TASK DETAILS
Below are the entries; state how many of their lines contain the string "surface", and nothing more.
*** Opening of EXCERPTED RECORDS ***
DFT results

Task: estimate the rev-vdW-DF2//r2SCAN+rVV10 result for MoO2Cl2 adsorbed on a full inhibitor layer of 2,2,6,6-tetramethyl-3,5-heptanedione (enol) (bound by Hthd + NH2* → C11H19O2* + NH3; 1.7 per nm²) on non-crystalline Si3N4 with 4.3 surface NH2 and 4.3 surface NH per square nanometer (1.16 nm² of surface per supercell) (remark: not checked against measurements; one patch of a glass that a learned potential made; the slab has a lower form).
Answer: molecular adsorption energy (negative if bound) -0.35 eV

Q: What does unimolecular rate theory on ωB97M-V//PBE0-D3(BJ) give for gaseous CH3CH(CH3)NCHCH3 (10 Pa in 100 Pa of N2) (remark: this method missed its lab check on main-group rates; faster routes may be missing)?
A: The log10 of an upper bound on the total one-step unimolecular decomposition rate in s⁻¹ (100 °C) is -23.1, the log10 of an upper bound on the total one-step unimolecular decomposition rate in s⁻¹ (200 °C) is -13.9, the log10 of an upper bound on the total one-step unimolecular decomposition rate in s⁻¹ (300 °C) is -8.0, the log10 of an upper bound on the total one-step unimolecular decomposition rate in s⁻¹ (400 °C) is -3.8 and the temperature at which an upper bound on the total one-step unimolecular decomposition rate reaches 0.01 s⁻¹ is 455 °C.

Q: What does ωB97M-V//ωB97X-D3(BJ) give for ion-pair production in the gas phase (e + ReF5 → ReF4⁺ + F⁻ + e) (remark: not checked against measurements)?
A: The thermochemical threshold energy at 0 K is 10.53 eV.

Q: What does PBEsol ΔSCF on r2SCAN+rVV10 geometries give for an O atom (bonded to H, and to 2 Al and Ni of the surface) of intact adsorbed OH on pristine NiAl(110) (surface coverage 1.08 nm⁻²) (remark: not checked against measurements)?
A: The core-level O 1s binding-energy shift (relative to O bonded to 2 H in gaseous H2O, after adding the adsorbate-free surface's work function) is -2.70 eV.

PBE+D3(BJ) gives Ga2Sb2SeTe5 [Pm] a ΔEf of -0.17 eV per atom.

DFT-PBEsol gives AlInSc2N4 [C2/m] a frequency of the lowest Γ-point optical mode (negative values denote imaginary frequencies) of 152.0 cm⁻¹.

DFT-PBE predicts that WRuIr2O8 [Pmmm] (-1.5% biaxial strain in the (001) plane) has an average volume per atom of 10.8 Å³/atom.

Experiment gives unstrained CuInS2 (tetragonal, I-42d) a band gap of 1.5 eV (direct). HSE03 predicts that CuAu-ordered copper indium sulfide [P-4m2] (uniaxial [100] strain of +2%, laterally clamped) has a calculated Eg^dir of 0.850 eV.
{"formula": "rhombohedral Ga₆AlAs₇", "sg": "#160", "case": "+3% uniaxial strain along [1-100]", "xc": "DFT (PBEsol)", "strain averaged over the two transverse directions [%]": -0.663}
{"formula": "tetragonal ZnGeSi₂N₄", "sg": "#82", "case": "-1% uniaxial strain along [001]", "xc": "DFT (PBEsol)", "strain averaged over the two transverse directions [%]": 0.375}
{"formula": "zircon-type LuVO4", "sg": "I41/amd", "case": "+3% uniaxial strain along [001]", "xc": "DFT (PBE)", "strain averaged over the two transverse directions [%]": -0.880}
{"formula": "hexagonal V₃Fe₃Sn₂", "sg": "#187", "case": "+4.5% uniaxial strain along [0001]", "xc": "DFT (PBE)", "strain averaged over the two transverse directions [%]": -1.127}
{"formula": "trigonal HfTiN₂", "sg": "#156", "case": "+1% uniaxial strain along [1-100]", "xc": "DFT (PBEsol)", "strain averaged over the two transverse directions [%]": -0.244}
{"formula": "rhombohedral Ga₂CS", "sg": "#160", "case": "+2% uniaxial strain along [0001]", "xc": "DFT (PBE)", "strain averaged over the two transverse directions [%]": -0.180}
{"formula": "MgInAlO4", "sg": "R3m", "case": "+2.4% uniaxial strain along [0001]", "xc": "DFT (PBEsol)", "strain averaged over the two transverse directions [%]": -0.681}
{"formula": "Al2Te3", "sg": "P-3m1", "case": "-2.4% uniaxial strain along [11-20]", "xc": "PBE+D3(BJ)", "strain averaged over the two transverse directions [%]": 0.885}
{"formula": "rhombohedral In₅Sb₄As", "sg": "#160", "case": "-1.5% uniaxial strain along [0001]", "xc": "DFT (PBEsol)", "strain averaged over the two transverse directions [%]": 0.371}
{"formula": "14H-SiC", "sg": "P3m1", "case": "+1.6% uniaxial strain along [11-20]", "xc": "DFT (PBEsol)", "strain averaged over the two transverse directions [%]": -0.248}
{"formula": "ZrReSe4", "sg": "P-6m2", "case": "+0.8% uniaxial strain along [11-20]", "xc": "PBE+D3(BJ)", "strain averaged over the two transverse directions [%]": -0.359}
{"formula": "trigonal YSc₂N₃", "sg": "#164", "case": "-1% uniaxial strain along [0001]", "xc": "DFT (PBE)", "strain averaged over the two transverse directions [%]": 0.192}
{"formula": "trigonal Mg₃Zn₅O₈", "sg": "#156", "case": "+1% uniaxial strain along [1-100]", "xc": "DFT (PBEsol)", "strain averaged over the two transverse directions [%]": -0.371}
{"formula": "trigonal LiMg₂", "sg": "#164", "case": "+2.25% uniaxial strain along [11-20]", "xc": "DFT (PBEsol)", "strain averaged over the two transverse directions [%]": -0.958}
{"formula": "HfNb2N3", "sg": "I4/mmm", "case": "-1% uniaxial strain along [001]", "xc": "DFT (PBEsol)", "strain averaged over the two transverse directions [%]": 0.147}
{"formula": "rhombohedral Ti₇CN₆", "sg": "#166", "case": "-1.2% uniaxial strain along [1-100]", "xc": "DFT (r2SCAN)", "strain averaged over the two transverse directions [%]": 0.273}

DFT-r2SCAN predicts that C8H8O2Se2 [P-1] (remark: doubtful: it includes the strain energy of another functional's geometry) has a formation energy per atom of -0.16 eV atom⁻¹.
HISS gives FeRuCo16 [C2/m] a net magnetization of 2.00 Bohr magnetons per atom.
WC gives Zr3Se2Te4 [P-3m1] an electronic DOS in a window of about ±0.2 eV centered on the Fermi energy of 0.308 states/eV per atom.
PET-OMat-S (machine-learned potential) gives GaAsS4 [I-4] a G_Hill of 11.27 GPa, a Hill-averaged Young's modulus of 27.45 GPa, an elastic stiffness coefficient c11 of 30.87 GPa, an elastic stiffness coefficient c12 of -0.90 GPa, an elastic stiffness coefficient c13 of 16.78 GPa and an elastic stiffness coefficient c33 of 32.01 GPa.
*** Close of EXCERPTED RECORDS ***
SOLUTION TO THIS TASK
3